Task
Below are some records; quote exactly the lines from the one that contains "(Hill average) 0.307" through the one that contains "C33 356.7 GPa", inclusive, and no others.

The data
* MgHg2Hf3Ti3Ag3 (Cmm2): MACE-MPA-0 (machine-learned potential) Hill-averaged shear modulus GH 35.14 GPa, Hill-averaged Young's modulus 92.53 GPa, highest phonon frequency at q = 0 for the cell used in the calculation 221.3 cm⁻¹, enthalpy of mixing ΔH_mix from the P4mm end members MgHfTiAg and HgHfTiAg -25.12 meV/atom, ν (Hill average) 0.317, longitudinal acoustic velocity (polycrystalline average) 3.602 km s⁻¹
* BiAs3S6 (P21/m): PET-OMAD-S+D3(BJ) (machine-learned potential) Hill-averaged shear modulus GH 20.17 GPa, Hill-averaged Young's modulus 52.72 GPa, ν (Hill average) 0.307
* ordered BaSe₀.₂₅Te₀.₇₅ (#65): PBEsol+D3(BJ) Hill-averaged shear modulus GH 20.51 GPa, Hill-averaged Young's modulus 52.01 GPa, ν (Hill average) 0.268, longitudinal acoustic velocity (polycrystalline average) 3.453 km s⁻¹, transverse wave speed cT in a polycrystalline solid 1.944 km s⁻¹, Debye temperature ΘD from the average sound velocity 190.4 K
* ZrTa₂Fe₃ (#123): SevenNet-l3i5 (machine-learned potential) Hill-averaged shear modulus GH 28.05 GPa, Hill-averaged Young's modulus 79.96 GPa, second-order elastic constant C11 242.9 GPa, second-order elastic constant C12 154.6 GPa, second-order elastic constant C13 139.9 GPa, second-order elastic constant C33 245.0 GPa
* KLiRhF₆ (#149): PBEsol Hill-averaged shear modulus GH 12.40 GPa, Hill-averaged Young's modulus 32.47 GPa, second-order elastic constant C11 47.14 GPa, second-order elastic constant C12 22.09 GPa, second-order elastic constant C13 19.27 GPa, second-order elastic constant C33 40.73 GPa
* HfZrNbN₂ (#160): PET-OMAD-S (machine-learned potential) Hill-averaged shear modulus GH 101.3 GPa, Hill-averaged Young's modulus 262.3 GPa, second-order elastic constant C11 366.6 GPa, second-order elastic constant C12 114.8 GPa, second-order elastic constant C13 148.6 GPa, second-order elastic constant C33 356.7 GPa
* Ba₃SrSn₂O₈ (#38): rigid-ion Morse (force field) Hill-averaged shear modulus GH 49.86 GPa, Hill-averaged Young's modulus 128.6 GPa, highest phonon frequency at q = 0 for the cell used in the calculation 818.2 cm⁻¹, enthalpy of mixing ΔH_mix from the I4/mmm end members Ba₂SnO₄ and Sr₂SnO₄ 5.792 meV/atom, ν (Hill average) 0.289, longitudinal acoustic velocity (polycrystalline average) 5.130 km s⁻¹
* Ba5SrZrO8 (Immm): SevenNet-l3i5 (machine-learned potential) Hill-averaged shear modulus GH 40.66 GPa, Hill-averaged Young's modulus 102.7 GPa, highest phonon frequency at q = 0 for the cell used in the calculation 525.3 cm⁻¹, enthalpy of mixing ΔH_mix from the Fm3̄m end members Sr₆ZrO₈ and Ba₆ZrO₈ 14.45 meV/atom, ν (Hill average) 0.263, longitudinal acoustic velocity (polycrystalline average) 4.916 km s⁻¹
* Si₄As₃NO₂ (#1): SevenNet-0 (machine-learned potential) Hill-averaged shear modulus GH 17.91 GPa, Hill-averaged Young's modulus 46.77 GPa, highest phonon frequency at q = 0 for the cell used in the calculation 717.1 cm⁻¹, ν (Hill average) 0.306, longitudinal acoustic velocity (polycrystalline average) 4.286 km s⁻¹, transverse wave speed cT in a polycrystalline solid 2.267 km s⁻¹
* ordered ZrSe₀.₅S₁.₅ (#6): rVV10 Hill-averaged shear modulus GH 23.40 GPa, Hill-averaged Young's modulus 58.10 GPa, ν (Hill average) 0.241
* AuCuIn2Te4 (I-4): optB88-vdW Hill-averaged shear modulus GH 14.76 GPa, Hill-averaged Young's modulus 39.72 GPa, second-order elastic constant C11 54.97 GPa, second-order elastic constant C12 36.97 GPa, second-order elastic constant C13 36.78 GPa
* ordered GaTe₀.₅Se₀.₅ (#10): PET-MAD-S 1.6+D3(BJ) (machine-learned potential) Hill-averaged shear modulus GH 17.55 GPa, Hill-averaged Young's modulus 43.75 GPa, highest phonon frequency at q = 0 for the cell used in the calculation 302.2 cm⁻¹, ν (Hill average) 0.246
* MgZnAl (#189): PET-OMAD-S (machine-learned potential) Hill-averaged shear modulus GH 26.59 GPa, Hill-averaged Young's modulus 69.71 GPa, second-order elastic constant C11 95.43 GPa, second-order elastic constant C12 45.17 GPa, second-order elastic constant C13 45.73 GPa, second-order elastic constant C33 88.70 GPa
* Hf2ScRh2In3 (Ama2): PET-OMat-S (machine-learned potential) Hill-averaged shear modulus GH 51.81 GPa, Hill-averaged Young's modulus 134.1 GPa, highest phonon frequency at q = 0 for the cell used in the calculation 234.2 cm⁻¹, enthalpy of mixing ΔH_mix from the P6̄2m end members Hf₃Rh₂In₃ and Sc₃Rh₂In₃ -9.387 meV/atom, ν (Hill average) 0.294, longitudinal acoustic velocity (polycrystalline average) 4.234 km s⁻¹
* Zr₄Si₄Te₂SeS (#107): r2SCAN Hill-averaged shear modulus GH 52.24 GPa, Hill-averaged Young's modulus 120.8 GPa, enthalpy of mixing ΔH_mix from the P4mm end members Zr₂Si₂TeSe and Zr₂Si₂TeS 2.821 meV/atom, ν (Hill average) 0.156, longitudinal acoustic velocity (polycrystalline average) 4.742 km s⁻¹, transverse wave speed cT in a polycrystalline solid 3.027 km s⁻¹
* Mg₅Sc₃ (#139): MACE-MPA-0 (machine-learned potential) Hill-averaged shear modulus GH 26.02 GPa, Hill-averaged Young's modulus 66.09 GPa, second-order elastic constant C11 95.44 GPa, second-order elastic constant C12 9.05 GPa, second-order elastic constant C13 41.38 GPa, second-order elastic constant C33 57.03 GPa
* HgAl₂Te₂Se₂ (#1): r2SCAN Hill-averaged shear modulus GH 18.82 GPa, Hill-averaged Young's modulus 47.59 GPa, ν (Hill average) 0.264, longitudinal acoustic velocity (polycrystalline average) 3.314 km s⁻¹, transverse wave speed cT in a polycrystalline solid 1.876 km s⁻¹, Debye temperature ΘD from the average sound velocity 200.7 K
* Co2Al3 (R-3m): EAM (force field) (remark: doubtful: it relaxed to a cell whose proportions differ from the given one's by over 8%) Hill-averaged shear modulus GH 43.46 GPa, Hill-averaged Young's modulus 112.6 GPa, second-order elastic constant C11 155.1 GPa, second-order elastic constant C12 63.33 GPa, second-order elastic constant C13 55.21 GPa, second-order elastic constant C33 170.8 GPa
* PbSnSSe (#160): PBEsol Hill-averaged shear modulus GH 32.17 GPa, Hill-averaged Young's modulus 81.32 GPa, second-order elastic constant C11 98.01 GPa, second-order elastic constant C12 29.43 GPa, second-order elastic constant C13 44.78 GPa, second-order elastic constant C33 82.91 GPa
* Zr₅TaRu₈Ga₂ (#10): PET-MAD-S 1.6 (machine-learned potential) Hill-averaged shear modulus GH 93.50 GPa, Hill-averaged Young's modulus 238.4 GPa, highest phonon frequency at q = 0 for the cell used in the calculation 268.4 cm⁻¹, ν (Hill average) 0.275, longitudinal acoustic velocity (polycrystalline average) 5.440 km s⁻¹, transverse wave speed cT in a polycrystalline solid 3.032 km s⁻¹
* Ca₂GdYLi₄Pb₄ (#12): PET-OMat-S (machine-learned potential) Hill-averaged shear modulus GH 26.80 GPa, Hill-averaged Young's modulus 64.47 GPa, highest phonon frequency at q = 0 for the cell used in the calculation 367.7 cm⁻¹, enthalpy of mixing ΔH_mix from the P3̄m1 end members CaYLi₂Pb₂ and CaGdLi₂Pb₂ 0.174 meV/atom, ν (Hill average) 0.203, longitudinal acoustic velocity (polycrystalline average) 3.354 km s⁻¹
* NaLi₂Rh₃S₆ (#148): HSE06 Hill-averaged shear modulus GH 40.00 GPa, Hill-averaged Young's modulus 102.2 GPa, enthalpy of mixing ΔH_mix from the P3̄m1 end members LiRhS₂ and NaRhS₂ 14.92 meV/atom, ν (Hill average) 0.277, longitudinal acoustic velocity (polycrystalline average) 5.349 km s⁻¹, transverse wave speed cT in a polycrystalline solid 2.969 km s⁻¹
* ZnHg3Ge2Te8 (C2): PET-OMAD-S (machine-learned potential) Hill-averaged shear modulus GH 16.10 GPa, Hill-averaged Young's modulus 41.27 GPa, highest phonon frequency at q = 0 for the cell used in the calculation 224.9 cm⁻¹, enthalpy of mixing ΔH_mix from the I4̄ end members Hg₂GeTe₄ and Zn₂GeTe₄ 7.642 meV/atom, ν (Hill average) 0.282, longitudinal acoustic velocity (polycrystalline average) 2.749 km s⁻¹
* MoPt₃Pd₃ (#176): PET-OMAD-S (machine-learned potential) Hill-averaged shear modulus GH 75.25 GPa, Hill-averaged Young's modulus 204.9 GPa, second-order elastic constant C11 356.1 GPa, second-order elastic constant C12 201.2 GPa, second-order elastic constant C13 175.0 GPa, second-order elastic constant C33 403.0 GPa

Answer for this exercise
* BiAs3S6 (P21/m): PET-OMAD-S+D3(BJ) (machine-learned potential) Hill-averaged shear modulus GH 20.17 GPa, Hill-averaged Young's modulus 52.72 GPa, ν (Hill average) 0.307
* ordered BaSe₀.₂₅Te₀.₇₅ (#65): PBEsol+D3(BJ) Hill-averaged shear modulus GH 20.51 GPa, Hill-averaged Young's modulus 52.01 GPa, ν (Hill average) 0.268, longitudinal acoustic velocity (polycrystalline average) 3.453 km s⁻¹, transverse wave speed cT in a polycrystalline solid 1.944 km s⁻¹, Debye temperature ΘD from the average sound velocity 190.4 K
* ZrTa₂Fe₃ (#123): SevenNet-l3i5 (machine-learned potential) Hill-averaged shear modulus GH 28.05 GPa, Hill-averaged Young's modulus 79.96 GPa, second-order elastic constant C11 242.9 GPa, second-order elastic constant C12 154.6 GPa, second-order elastic constant C13 139.9 GPa, second-order elastic constant C33 245.0 GPa
* KLiRhF₆ (#149): PBEsol Hill-averaged shear modulus GH 12.40 GPa, Hill-averaged Young's modulus 32.47 GPa, second-order elastic constant C11 47.14 GPa, second-order elastic constant C12 22.09 GPa, second-order elastic constant C13 19.27 GPa, second-order elastic constant C33 40.73 GPa
* HfZrNbN₂ (#160): PET-OMAD-S (machine-learned potential) Hill-averaged shear modulus GH 101.3 GPa, Hill-averaged Young's modulus 262.3 GPa, second-order elastic constant C11 366.6 GPa, second-order elastic constant C12 114.8 GPa, second-order elastic constant C13 148.6 GPa, second-order elastic constant C33 356.7 GPa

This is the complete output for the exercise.